Task ▸ From the data below, please reproduce exactly everything from the line that contains "At the hybrid" down to the line that contains "According to PBE0-D3(BJ), the", with both ends included.

Information supplied ▸
+ + + + +

Computed values

According to r2SCAN+rVV10, the reaction Si-O + HCl → Si-Cl + H-O of one molecule with one Si-O bond in low-k organosilicate glass (SiCOH) with a 2:3 CH3:Si ratio (Si27C18O45H54 supercell) (at one 1.63 Å bond picked for a low transition state, with the attacked Si bonded to 3 O and 1 C, and the leaving O to 2 Si at an angle of 140° to the bond, before the molecule comes) (remark: the glass is a bond-switching model) has a Bader charge of the attacked Si of 3.15 e and a Bader charge of the leaving O of -1.65 e.
At the scalar-relativistic r2SCAN level, an isolated neutral F–K atom pair (lowest electronic state found, spin-unrestricted) shows a net number of unpaired spins (0.45 Å apart) of 2, a net number of unpaired spins (0.5 Å apart) of 2, a net number of unpaired spins (0.6 Å apart) of 0.00, a net number of unpaired spins (0.7 Å apart) of 0.00, a net number of unpaired spins (0.8 Å apart) of 0.00 and a net number of unpaired spins (0.9 Å apart) of 0.00.
According to ωB97M-V//ωB97X-D3(BJ), the gas-phase dissociative electron attachment e⁻ + Zr(NEtMe)2 → Zr(NEtMe) + NEtMe⁻ (remark: not checked against measurements; a ground state's spin is unsure; spin-contaminated) has a thermochemical threshold energy at 0 K of 3.21 eV.
According to HSE06 on r2SCAN+rVV10 geometries, layered hexagonal (held flat) GaN with Zn on 8.33% of the cation sites and Hf on 8.33% of the cation sites (stress-free, one quasi-random Ga40Zn4Hf4N48 cell) (remark: not checked against measurements) has a highest filled level relative to the wurtzite phase's (aligned at the anions) of 0.36 eV and a lowest empty level relative to the wurtzite phase's (aligned at the anions) of -0.03 eV.
At the DFT (PBEsol) level, polar o-Hf0.5Zr0.5O2 with 12.5% of the cations replaced by Ce ((111) film at +2% biaxial strain, one quasi-random Hf14Zr14Ce4O64 cell, single domain, axis 1 the long one and 3 along the polarization as counted from fluorite) (remark: not checked against measurements) shows a piezoelectric constant d33,f of a clamped film (along its normal) of -0.99 pm/V.
According to harmonic transition-state theory on optB88-vdW//rev-vdW-DF2, breakdown of CF3C(O)2CHC(CF3)O already adsorbed on rhodium (211) into CHC(CF3)O* and CF3C(O)O* (remark: the same calculation in rev-vdW-DF2 missed its lab check on barriers) has a log10 of the forward rate constant in s⁻¹ (200 °C) of 9.3, a log10 of the forward rate constant in s⁻¹ (300 °C) of 10.0, a log10 of the forward rate constant in s⁻¹ (400 °C) of 10.6 and a log10 of the backward rate constant in s⁻¹ (300 °C, per site at unit coverages) of -1.2.
At the r2SCAN+rVV10 level, SrTiO3 (perovskite, 4 f.u.) with H interstitial (×2) and Sr vacancy (×1) defects (lowest arrangement found, stress-free, space group Cm) (remark: not checked against measurements) shows a share of O in the valence band edge of 0.98, a share of Ti in the conduction band edge of 0.93 and a share of O in the conduction band edge of 0.06.
According to optB88-vdW//r2SCAN+rVV10, a full inhibitor layer of butylphosphonic acid (bound by BuPO3H2 → PC4H10O3* + H*) on wz-CoO(0001) with 5.7 bridging OH nm⁻², as a model of the native oxide on cobalt (1.40 nm² cell, 2.8 molecules per nm²) (remark: r2SCAN+rVV10 missed its lab check on layers' densities and losses; some protons have moved; the layer with a gap isn't in its best packing; this method nearly closes the oxide's gap) has a reaction energy of putting back the most weakly held molecule of -2.65 eV.
According to optB88-vdW//rev-vdW-DF2, an adlayer of dmap on Ni/Si-terminated NiSi(010) (axes b < a < c) (1.16 nm² cell, dmap: 1-dimethylamino-2-propoxide) (remark: not checked against measurements) has a mean formation energy per adsorbate (0.9 per nm², against CH4(g), H2O(g), NH3(g) and H2(g)) of 2.19 eV, a mean formation energy per adsorbate (1.7 per nm², against CH4(g), H2O(g), NH3(g) and H2(g)) of 2.33 eV, a mean formation energy per adsorbate (2.6 per nm², against CH4(g), H2O(g), NH3(g) and H2(g)) of 2.52 eV, a mean formation energy per adsorbate (3.5 per nm², against CH4(g), H2O(g), NH3(g) and H2(g)) of 2.79 eV and a mean formation energy per adsorbate (4.3 per nm², against CH4(g), H2O(g), NH3(g) and H2(g)) of 3.21 eV.
At the hybrid DFT (HSE06) level, monoclinic Hf0.5Zr0.5O2 (P21/c) alloyed with C at 3.12% of the metal sites (stress-free, one quasi-random Zr16Hf15CO64 cell) (remark: not checked against measurements) shows a mean optical permittivity of 4.32.
According to r2SCAN+rVV10, Sc in place of Al paired with Sc in place of Al at the 180° domain wall on (11-20) in wurtzite AlN (the armchair inversion boundary, charge 0, defect at (0.333, 0.667, 0) and (-0.333, 0.333, -0.5) of the non-polar parent's cell, one defect per 107 Å² of wall) has a shortest bond of Sc (at its best place at the wall) of 2.02 Å, a Bader charge of Sc (at its best place at the wall) of 1.88 e, a shortest bond of Sc (in its preferred domain) of 2.03 Å and a Bader charge of Sc (in its preferred domain) of 1.88 e.
According to PBE0-D3(BJ), the gas-phase reaction GaEt3 + H2O → GaEt2(OH) + C2H6 has a magnitude of the transition state's imaginary frequency of 1330 cm-1, a O-H distance in the transition state (breaking bond) of 1.222 Å, a Ga-C distance in the transition state (breaking bond) of 2.226 Å, a C-H distance in the transition state (forming bond) of 1.439 Å and a Ga-O distance in the transition state (forming bond) of 2.024 Å.
At the transition-state theory on CCSD(T)//PBE0-D3(BJ) with Lindemann falloff level, the gas-phase reaction Al(CH2CHCH2)(N(CH3)2)2 → Al(CH2CHCH)(N(CH3)2) + HN(CH3)2 (remark: the same calculation in ωB97M-V missed its lab check on main-group rates; the saddle lies below the separated products) shows a log10 of the rate constant in s⁻¹ (300 °C, in 100 Pa of N2) of -1.9.
At the DFT (r2SCAN) level, a Ga atom (bonded to 4 O; 3.17 Å from the defect) at an O vacancy holding two H (charge +2; as one H on metal and a hydroxyl; the missing O was bonded to 2 In, 1 Ga and 1 Zn; nearest metals Zn at 2.0 Å, Ga at 2.1 Å, In at 2.5 Å, In at 2.9 Å and Ga at 3.2 Å) in amorphous mixed oxide of indium, gallium and zinc in the atomic proportions 1:2:1 (remark: not checked against measurements; a learned potential made the glass; without the cell's charged background, about 0.2 eV higher per unit of positive charge; with the core hole its sign may differ) shows an initial-state Ga 1s binding-energy shift (relative to its element's mean in the defect-free film) of 0.20 eV and an initial-state Ga 1s binding-energy shift (relative to the same atom without the defect) of 0.18 eV.
According to DFT (PBEsol), D022 Al3Ti (I4/mmm) (D022 structure) (remark: not checked against measurements) has a ballistic conductance per area (across the (001) plane) of 0.499 ×10¹⁵ S/m², a ballistic conductance per area (across the (100) plane) of 0.550 ×10¹⁵ S/m², a ballistic conductance per area (across the (110) plane) of 0.491 ×10¹⁵ S/m², a ballistic conductance per area (across the (101) plane) of 0.545 ×10¹⁵ S/m², a ballistic conductance per area (across the (111) plane) of 0.502 ×10¹⁵ S/m² and a ballistic conductance per area (mean over all planes) of 0.523 ×10¹⁵ S/m².
According to HSE06-D3(BJ)//r2SCAN+rVV10 with a CCSD(T) cluster correction, the reaction H2Se(g) → SeH* + H* (dissociative adsorption) at the two atoms of one dimer (bare Si and bare Si) on otherwise H-terminated Si(001)-(2×1) (2.36 nm² cell) (remark: not checked against measurements) has an adsorption energy before reaction (negative if bound) of -0.74 eV and a reaction energy (from the separated reactants to the product) of -2.88 eV.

+ + + + +

Task response ▸
At the hybrid DFT (HSE06) level, monoclinic Hf0.5Zr0.5O2 (P21/c) alloyed with C at 3.12% of the metal sites (stress-free, one quasi-random Zr16Hf15CO64 cell) (remark: not checked against measurements) shows a mean optical permittivity of 4.32.
According to r2SCAN+rVV10, Sc in place of Al paired with Sc in place of Al at the 180° domain wall on (11-20) in wurtzite AlN (the armchair inversion boundary, charge 0, defect at (0.333, 0.667, 0) and (-0.333, 0.333, -0.5) of the non-polar parent's cell, one defect per 107 Å² of wall) has a shortest bond of Sc (at its best place at the wall) of 2.02 Å, a Bader charge of Sc (at its best place at the wall) of 1.88 e, a shortest bond of Sc (in its preferred domain) of 2.03 Å and a Bader charge of Sc (in its preferred domain) of 1.88 e.
According to PBE0-D3(BJ), the gas-phase reaction GaEt3 + H2O → GaEt2(OH) + C2H6 has a magnitude of the transition state's imaginary frequency of 1330 cm-1, a O-H distance in the transition state (breaking bond) of 1.222 Å, a Ga-C distance in the transition state (breaking bond) of 2.226 Å, a C-H distance in the transition state (forming bond) of 1.439 Å and a Ga-O distance in the transition state (forming bond) of 2.024 Å.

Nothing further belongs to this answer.